__Assigned task__:
Below are the records; retype each one exactly.
Given information Start Marker
Within GGA-PBEsol, Ag5Sn in No. 189 (+2% biaxial strain in the (0001) plane) is found to have a calculated energy gap of 0.0 eV.
Nb2RhSi2 in P4/mbm was studied in r2SCAN+D3(BJ)-ATM, where its calculated energy gap equals 0.0 eV.
CaYPd2 in No. 123 was studied in HSE, where its calculated energy gap equals 0.0 eV.
RbAgCaH4 in I4mm was studied in HISS+SOC, where its calculated energy gap equals 3.0 eV.
Pb6Bi3IBr2 in C2/m was studied in HSE, where its calculated energy gap equals 0.0 eV.
Within HISS, beta-As2Te3 (-4.5% uniaxial strain along [0001], other dimensions held) is found to have a calculated energy gap of 0.4 eV. Measurements on unstrained As2Te3 (amorphous) find an optical gap of 0.83 eV (298 K, Tauc gap).
Ba2AgO2F in No. 166 was studied in PBEsol+D3, where its calculated energy gap equals 2.7 eV.
double perovskite Sr2AlNbO6 (-0.5% biaxial strain in the (110) plane) was studied in LDA, where its calculated energy gap equals 3.0 eV.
Given information End Marker
__Solution to this problem__:
Within GGA-PBEsol, Ag5Sn in No. 189 (+2% biaxial strain in the (0001) plane) is found to have a calculated energy gap of 0.0 eV.
Nb2RhSi2 in P4/mbm was studied in r2SCAN+D3(BJ)-ATM, where its calculated energy gap equals 0.0 eV.
CaYPd2 in No. 123 was studied in HSE, where its calculated energy gap equals 0.0 eV.
RbAgCaH4 in I4mm was studied in HISS+SOC, where its calculated energy gap equals 3.0 eV.
Pb6Bi3IBr2 in C2/m was studied in HSE, where its calculated energy gap equals 0.0 eV.
Within HISS, beta-As2Te3 (-4.5% uniaxial strain along [0001], other dimensions held) is found to have a calculated energy gap of 0.4 eV. Measurements on unstrained As2Te3 (amorphous) find an optical gap of 0.83 eV (298 K, Tauc gap).
Ba2AgO2F in No. 166 was studied in PBEsol+D3, where its calculated energy gap equals 2.7 eV.
double perovskite Sr2AlNbO6 (-0.5% biaxial strain in the (110) plane) was studied in LDA, where its calculated energy gap equals 3.0 eV.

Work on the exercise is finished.